Description of the task: Every line from the beginning of the records below up to the one holding "Task: estimate the TM result for dhcp Cu." should be quoted exactly; leave out the rest.

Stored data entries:
····················
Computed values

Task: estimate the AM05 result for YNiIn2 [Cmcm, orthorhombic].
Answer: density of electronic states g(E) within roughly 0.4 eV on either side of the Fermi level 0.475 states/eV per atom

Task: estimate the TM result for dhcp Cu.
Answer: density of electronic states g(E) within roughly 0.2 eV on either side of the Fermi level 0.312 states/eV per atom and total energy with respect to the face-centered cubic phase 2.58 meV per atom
····················
Solution to the problem:
Computed values

Task: estimate the AM05 result for YNiIn2 [Cmcm, orthorhombic].
Answer: density of electronic states g(E) within roughly 0.4 eV on either side of the Fermi level 0.475 states/eV per atom

Task: estimate the TM result for dhcp Cu.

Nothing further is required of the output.